▶ [Activity]
In the data below, find the line containing "O 9.186 9.118 16.985"; reproduce that line and all subsequent lines exactly, and nothing else.

(Data)

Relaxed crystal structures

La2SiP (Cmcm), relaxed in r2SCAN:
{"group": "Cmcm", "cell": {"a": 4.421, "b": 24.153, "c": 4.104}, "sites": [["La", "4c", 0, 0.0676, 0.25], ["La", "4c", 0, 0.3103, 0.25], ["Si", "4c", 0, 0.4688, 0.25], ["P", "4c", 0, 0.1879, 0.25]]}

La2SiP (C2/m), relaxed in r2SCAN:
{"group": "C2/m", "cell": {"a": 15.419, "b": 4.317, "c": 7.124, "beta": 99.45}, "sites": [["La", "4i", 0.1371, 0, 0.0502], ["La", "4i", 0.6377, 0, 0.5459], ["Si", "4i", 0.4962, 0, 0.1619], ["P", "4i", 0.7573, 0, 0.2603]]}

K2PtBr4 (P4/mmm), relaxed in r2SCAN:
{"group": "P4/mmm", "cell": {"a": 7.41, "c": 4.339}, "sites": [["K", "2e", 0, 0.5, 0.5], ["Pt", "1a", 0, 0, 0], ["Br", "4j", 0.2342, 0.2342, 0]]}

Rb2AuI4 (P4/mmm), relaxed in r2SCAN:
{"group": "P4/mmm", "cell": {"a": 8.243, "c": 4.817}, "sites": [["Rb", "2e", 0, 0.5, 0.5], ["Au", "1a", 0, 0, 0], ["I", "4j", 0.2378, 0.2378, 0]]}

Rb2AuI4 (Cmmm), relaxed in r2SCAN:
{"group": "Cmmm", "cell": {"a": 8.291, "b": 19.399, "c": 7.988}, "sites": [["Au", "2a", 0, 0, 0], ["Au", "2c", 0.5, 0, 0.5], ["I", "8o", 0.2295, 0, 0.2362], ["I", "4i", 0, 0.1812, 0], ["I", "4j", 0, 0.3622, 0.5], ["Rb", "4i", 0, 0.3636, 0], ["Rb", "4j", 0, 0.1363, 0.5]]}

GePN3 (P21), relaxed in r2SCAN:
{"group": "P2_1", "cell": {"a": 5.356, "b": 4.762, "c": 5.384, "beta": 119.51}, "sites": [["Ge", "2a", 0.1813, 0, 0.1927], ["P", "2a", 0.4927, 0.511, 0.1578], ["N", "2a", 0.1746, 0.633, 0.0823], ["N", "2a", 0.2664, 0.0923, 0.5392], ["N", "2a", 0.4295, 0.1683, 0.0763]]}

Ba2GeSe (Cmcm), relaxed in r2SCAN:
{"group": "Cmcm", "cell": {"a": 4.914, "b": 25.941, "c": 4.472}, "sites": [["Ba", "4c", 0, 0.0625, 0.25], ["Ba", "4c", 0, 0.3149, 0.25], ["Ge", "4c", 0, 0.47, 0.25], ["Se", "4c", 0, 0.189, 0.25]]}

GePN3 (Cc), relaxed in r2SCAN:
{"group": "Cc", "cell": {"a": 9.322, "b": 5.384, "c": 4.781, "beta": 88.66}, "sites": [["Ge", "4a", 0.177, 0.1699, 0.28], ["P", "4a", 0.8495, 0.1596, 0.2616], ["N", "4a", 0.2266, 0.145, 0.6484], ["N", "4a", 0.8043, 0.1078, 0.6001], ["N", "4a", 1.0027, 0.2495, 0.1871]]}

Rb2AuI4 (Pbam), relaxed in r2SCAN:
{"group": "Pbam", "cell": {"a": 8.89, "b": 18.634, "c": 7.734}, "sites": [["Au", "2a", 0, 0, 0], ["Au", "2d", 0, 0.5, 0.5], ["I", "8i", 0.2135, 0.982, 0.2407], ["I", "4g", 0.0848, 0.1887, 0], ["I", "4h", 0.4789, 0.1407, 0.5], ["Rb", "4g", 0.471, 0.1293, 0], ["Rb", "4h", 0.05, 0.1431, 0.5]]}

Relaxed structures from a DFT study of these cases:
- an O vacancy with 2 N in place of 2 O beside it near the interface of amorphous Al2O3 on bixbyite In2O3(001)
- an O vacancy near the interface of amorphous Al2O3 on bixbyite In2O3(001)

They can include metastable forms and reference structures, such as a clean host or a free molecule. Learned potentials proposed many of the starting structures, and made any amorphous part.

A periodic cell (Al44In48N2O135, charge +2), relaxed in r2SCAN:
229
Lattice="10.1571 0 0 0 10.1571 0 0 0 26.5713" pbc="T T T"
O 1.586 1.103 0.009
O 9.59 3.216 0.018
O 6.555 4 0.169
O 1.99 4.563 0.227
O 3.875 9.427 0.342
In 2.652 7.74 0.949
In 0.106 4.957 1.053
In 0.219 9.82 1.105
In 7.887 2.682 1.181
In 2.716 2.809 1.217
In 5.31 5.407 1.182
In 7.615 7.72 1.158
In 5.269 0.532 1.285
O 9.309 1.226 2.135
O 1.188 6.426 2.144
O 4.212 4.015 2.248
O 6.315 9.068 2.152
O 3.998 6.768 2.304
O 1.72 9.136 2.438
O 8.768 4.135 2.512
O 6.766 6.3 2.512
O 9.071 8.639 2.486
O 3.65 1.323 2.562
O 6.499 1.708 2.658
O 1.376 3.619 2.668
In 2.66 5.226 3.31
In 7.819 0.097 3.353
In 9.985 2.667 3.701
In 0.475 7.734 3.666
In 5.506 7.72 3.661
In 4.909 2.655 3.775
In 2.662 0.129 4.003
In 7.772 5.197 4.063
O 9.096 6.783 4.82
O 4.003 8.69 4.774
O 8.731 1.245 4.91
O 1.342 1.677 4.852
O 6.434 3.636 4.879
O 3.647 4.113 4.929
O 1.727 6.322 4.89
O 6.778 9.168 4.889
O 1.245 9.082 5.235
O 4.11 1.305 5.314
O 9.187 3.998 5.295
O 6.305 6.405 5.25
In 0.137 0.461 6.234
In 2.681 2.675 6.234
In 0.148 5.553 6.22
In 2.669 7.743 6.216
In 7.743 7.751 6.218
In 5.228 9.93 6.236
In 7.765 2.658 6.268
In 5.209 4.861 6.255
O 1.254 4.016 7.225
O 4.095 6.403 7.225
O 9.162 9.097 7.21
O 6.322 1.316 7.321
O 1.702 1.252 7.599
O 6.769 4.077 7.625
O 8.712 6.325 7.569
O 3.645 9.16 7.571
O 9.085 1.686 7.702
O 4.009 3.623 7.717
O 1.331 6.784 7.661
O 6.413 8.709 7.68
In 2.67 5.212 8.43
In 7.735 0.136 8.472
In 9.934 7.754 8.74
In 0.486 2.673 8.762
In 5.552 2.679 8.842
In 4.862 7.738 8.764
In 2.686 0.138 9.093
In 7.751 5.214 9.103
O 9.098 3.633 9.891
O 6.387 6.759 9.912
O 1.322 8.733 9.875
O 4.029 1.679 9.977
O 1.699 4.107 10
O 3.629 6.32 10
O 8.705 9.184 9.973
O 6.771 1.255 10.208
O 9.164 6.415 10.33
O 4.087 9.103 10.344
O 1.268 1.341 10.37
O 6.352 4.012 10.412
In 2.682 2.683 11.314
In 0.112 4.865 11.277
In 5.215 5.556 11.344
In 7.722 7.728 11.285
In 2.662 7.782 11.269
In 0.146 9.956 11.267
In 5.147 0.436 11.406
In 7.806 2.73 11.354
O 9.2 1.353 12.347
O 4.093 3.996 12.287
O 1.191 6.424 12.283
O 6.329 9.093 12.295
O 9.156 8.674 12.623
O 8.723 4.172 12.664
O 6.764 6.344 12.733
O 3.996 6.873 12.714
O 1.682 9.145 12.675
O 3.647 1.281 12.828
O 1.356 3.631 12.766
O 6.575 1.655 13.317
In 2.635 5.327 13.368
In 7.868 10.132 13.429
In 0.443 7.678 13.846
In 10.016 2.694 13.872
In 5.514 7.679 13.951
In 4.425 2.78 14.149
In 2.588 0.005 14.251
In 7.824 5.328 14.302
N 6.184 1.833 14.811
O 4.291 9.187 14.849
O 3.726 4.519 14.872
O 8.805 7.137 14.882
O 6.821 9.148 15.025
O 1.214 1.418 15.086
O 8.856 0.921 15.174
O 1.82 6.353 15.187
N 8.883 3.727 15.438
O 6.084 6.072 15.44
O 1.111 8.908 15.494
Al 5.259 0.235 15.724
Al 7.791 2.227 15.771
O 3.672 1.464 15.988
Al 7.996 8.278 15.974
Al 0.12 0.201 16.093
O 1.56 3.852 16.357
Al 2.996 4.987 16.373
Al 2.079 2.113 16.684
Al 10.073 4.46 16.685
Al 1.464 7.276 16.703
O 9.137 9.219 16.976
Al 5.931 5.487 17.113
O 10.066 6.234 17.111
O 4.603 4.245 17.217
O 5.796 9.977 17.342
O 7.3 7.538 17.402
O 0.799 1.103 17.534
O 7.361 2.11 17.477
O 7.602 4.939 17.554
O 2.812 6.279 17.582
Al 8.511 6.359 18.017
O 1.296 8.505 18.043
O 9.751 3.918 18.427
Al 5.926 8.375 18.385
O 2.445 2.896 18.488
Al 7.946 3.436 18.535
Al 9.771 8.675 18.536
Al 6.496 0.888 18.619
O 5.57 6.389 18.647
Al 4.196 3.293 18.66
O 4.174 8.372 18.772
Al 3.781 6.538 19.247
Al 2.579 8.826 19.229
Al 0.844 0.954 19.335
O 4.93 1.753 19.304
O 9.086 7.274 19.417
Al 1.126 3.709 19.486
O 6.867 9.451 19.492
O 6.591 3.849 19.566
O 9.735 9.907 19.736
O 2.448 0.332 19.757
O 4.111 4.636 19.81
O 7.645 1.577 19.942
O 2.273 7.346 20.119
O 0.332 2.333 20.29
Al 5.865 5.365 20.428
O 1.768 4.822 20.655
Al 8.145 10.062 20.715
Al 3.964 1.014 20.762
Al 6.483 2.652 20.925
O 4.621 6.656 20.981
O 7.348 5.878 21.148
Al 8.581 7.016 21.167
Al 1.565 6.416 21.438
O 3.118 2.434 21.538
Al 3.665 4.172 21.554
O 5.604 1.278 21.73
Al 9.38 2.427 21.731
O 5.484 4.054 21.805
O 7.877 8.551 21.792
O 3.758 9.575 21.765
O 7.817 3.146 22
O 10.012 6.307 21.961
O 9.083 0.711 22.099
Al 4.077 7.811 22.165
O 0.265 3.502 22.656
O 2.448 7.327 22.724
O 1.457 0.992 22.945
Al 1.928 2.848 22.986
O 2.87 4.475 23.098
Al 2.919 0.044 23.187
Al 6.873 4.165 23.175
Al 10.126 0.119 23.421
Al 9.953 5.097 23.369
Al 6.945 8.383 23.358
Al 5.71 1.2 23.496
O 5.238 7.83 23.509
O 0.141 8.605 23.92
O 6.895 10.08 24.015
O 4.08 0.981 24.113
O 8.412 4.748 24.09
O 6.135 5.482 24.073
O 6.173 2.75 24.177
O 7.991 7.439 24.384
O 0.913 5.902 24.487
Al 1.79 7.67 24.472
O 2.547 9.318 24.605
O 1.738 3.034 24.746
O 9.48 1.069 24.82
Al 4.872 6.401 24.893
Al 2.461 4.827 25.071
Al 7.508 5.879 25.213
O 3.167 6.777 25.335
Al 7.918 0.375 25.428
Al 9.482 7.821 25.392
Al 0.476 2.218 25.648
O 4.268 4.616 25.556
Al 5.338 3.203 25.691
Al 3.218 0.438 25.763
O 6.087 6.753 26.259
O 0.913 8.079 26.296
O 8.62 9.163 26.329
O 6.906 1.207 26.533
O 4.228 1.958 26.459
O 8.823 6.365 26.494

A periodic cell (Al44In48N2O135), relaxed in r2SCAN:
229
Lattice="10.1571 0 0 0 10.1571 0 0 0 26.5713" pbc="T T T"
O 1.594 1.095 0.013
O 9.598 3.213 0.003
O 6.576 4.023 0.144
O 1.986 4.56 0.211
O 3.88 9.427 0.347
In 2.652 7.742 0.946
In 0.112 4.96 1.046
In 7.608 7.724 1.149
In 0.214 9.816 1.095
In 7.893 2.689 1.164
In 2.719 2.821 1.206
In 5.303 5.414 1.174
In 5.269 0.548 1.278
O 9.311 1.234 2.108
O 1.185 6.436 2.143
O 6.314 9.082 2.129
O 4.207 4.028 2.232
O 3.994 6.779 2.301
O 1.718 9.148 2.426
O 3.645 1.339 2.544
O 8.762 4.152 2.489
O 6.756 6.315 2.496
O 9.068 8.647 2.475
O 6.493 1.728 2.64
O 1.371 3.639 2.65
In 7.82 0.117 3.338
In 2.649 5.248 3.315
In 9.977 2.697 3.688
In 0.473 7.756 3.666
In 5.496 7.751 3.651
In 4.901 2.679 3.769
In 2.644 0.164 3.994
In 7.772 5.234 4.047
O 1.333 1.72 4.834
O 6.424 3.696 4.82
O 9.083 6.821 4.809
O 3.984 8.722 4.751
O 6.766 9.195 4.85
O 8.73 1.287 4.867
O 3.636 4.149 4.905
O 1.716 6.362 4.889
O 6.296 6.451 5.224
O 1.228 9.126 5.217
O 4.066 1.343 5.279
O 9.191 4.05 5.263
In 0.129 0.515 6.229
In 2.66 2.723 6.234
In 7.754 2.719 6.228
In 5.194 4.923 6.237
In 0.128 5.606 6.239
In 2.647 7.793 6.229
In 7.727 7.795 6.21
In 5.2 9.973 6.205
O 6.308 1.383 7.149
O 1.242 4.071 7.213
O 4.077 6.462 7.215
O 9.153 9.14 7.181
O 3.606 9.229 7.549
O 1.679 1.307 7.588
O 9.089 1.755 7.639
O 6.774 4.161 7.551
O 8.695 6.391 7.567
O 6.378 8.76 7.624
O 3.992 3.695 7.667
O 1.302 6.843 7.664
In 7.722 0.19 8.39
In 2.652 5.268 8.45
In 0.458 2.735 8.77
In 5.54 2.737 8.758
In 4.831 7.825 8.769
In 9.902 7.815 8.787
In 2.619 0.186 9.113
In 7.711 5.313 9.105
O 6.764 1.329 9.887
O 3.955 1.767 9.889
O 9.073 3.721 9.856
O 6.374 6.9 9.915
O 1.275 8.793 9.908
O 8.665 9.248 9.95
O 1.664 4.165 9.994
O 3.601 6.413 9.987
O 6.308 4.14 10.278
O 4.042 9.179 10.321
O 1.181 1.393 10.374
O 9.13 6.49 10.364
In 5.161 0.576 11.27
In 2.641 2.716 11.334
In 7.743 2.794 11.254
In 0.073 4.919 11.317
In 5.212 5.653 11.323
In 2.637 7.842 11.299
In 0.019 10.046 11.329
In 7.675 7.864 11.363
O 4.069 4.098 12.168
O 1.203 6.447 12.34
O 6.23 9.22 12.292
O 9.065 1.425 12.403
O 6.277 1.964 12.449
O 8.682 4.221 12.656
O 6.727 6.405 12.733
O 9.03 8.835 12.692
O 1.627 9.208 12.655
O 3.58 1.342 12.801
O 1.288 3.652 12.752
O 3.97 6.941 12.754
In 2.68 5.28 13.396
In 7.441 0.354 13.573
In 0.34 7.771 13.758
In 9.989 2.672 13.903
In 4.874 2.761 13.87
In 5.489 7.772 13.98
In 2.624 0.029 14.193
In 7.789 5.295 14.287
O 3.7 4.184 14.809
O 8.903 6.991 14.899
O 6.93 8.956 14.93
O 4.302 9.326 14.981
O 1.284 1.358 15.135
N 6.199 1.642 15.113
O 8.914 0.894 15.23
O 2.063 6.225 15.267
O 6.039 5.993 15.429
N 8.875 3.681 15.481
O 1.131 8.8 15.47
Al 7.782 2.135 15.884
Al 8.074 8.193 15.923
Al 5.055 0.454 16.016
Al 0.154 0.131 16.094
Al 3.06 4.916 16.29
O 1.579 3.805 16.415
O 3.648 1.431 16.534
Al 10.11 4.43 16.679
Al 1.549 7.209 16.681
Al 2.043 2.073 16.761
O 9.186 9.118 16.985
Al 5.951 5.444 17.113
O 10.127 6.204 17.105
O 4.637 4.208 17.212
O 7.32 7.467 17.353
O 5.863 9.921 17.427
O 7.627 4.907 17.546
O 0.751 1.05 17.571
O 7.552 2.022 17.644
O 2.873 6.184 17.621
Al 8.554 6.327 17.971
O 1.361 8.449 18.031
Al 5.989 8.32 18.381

(End Data)

▶ [Written reply]
O 9.186 9.118 16.985
Al 5.951 5.444 17.113
O 10.127 6.204 17.105
O 4.637 4.208 17.212
O 7.32 7.467 17.353
O 5.863 9.921 17.427
O 7.627 4.907 17.546
O 0.751 1.05 17.571
O 7.552 2.022 17.644
O 2.873 6.184 17.621
Al 8.554 6.327 17.971
O 1.361 8.449 18.031
Al 5.989 8.32 18.381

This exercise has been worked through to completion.